Write out, exactly as they stand, the line containing "conduction bottom 0.68" and all subsequent lines up to and including the final line of the records.

(Collected data entries)
***
Q: What does r²SCAN on r²SCAN+rVV10 geometries give for a free-standing HfO2 slab (parent phase: tetragonal P42/nmc, orientation: (101), cation layers: 6) (indexed on a 3.6 × 3.6 × 5.2 Å cell, bare, doped with 2 Dy for Hf and 1 O vacancy per 45 Å² cell, dopants in the middle layers) (remark: not checked against measurements; the doped film is only metastable)?
A: The solution energy (taking up bixbyite Dy2O3 and giving off monoclinic HfO2) is -0.219 eV per Dy and the magnitude of the dopant-induced change in the vacuum potential step across the slab is 0.41 eV.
Compound  Symmetry  Functional  Result
CuMg14AlO16  P4/mmm, no. 123  GW (G0W0 from r²SCAN)  quasiparticle weight at valence top 0.74; quasiparticle weight at conduction bottom 0.85
PtSnSe  Pca21, no. 29  GW (G0W0 from r²SCAN)  quasiparticle weight at valence top 0.78; quasiparticle weight at conduction bottom 0.78
orthorhombic Ru2Si3  -  GW (G0W0 from r²SCAN)  quasiparticle weight at valence top 0.79; quasiparticle weight at conduction bottom 0.75
SrZnSbF  P4/nmm, no. 129  GW (G0W0 from HSE06)  quasiparticle weight at valence top 0.79; quasiparticle weight at conduction bottom 0.80
Ga7AlP8  F-43m  GW (G0W0 from r²SCAN)  quasiparticle weight at valence top 0.78; quasiparticle weight at conduction bottom 0.80; calculated band gap with spin-orbit coupling 2.38 eV
Cu3VSe4  P-43m  GW (G0W0 from r²SCAN)  quasiparticle weight at valence top 0.71; quasiparticle weight at conduction bottom 0.68
Ag2HgSnSeS3  Cm, no. 8  GW (G0W0 from HSE06)  quasiparticle weight at valence top 0.76; quasiparticle weight at conduction bottom 0.79
Hf7ZrO16  P-1, no. 2  GW (G0W0 from r²SCAN)  quasiparticle weight at valence top 0.78; quasiparticle weight at conduction bottom 0.83; calculated band gap with spin-orbit coupling 6.04 eV
Cu2BeSnS4  I-42m, no. 121  GW (G0W0 from r²SCAN)  quasiparticle weight at valence top 0.68; quasiparticle weight at conduction bottom 0.74
Cu2CdSnSe3S  Cm, no. 8  GW (G0W0 from HSE06)  quasiparticle weight at valence top 0.73; quasiparticle weight at conduction bottom 0.77
In7AlAs8  F-43m, no. 216  GW (G0W0 from r²SCAN)  quasiparticle weight at valence top 0.74; quasiparticle weight at conduction bottom 0.76; calculated band gap with spin-orbit coupling 0.59 eV
AgCuHgSiS4  I-4, no. 82  GW (G0W0 from r²SCAN)  quasiparticle weight at valence top 0.71; quasiparticle weight at conduction bottom 0.78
***
**Result of this exercise**:
Cu3VSe4  P-43m  GW (G0W0 from r²SCAN)  quasiparticle weight at valence top 0.71; quasiparticle weight at conduction bottom 0.68
Ag2HgSnSeS3  Cm, no. 8  GW (G0W0 from HSE06)  quasiparticle weight at valence top 0.76; quasiparticle weight at conduction bottom 0.79
Hf7ZrO16  P-1, no. 2  GW (G0W0 from r²SCAN)  quasiparticle weight at valence top 0.78; quasiparticle weight at conduction bottom 0.83; calculated band gap with spin-orbit coupling 6.04 eV
Cu2BeSnS4  I-42m, no. 121  GW (G0W0 from r²SCAN)  quasiparticle weight at valence top 0.68; quasiparticle weight at conduction bottom 0.74
Cu2CdSnSe3S  Cm, no. 8  GW (G0W0 from HSE06)  quasiparticle weight at valence top 0.73; quasiparticle weight at conduction bottom 0.77
In7AlAs8  F-43m, no. 216  GW (G0W0 from r²SCAN)  quasiparticle weight at valence top 0.74; quasiparticle weight at conduction bottom 0.76; calculated band gap with spin-orbit coupling 0.59 eV
AgCuHgSiS4  I-4, no. 82  GW (G0W0 from r²SCAN)  quasiparticle weight at valence top 0.71; quasiparticle weight at conduction bottom 0.78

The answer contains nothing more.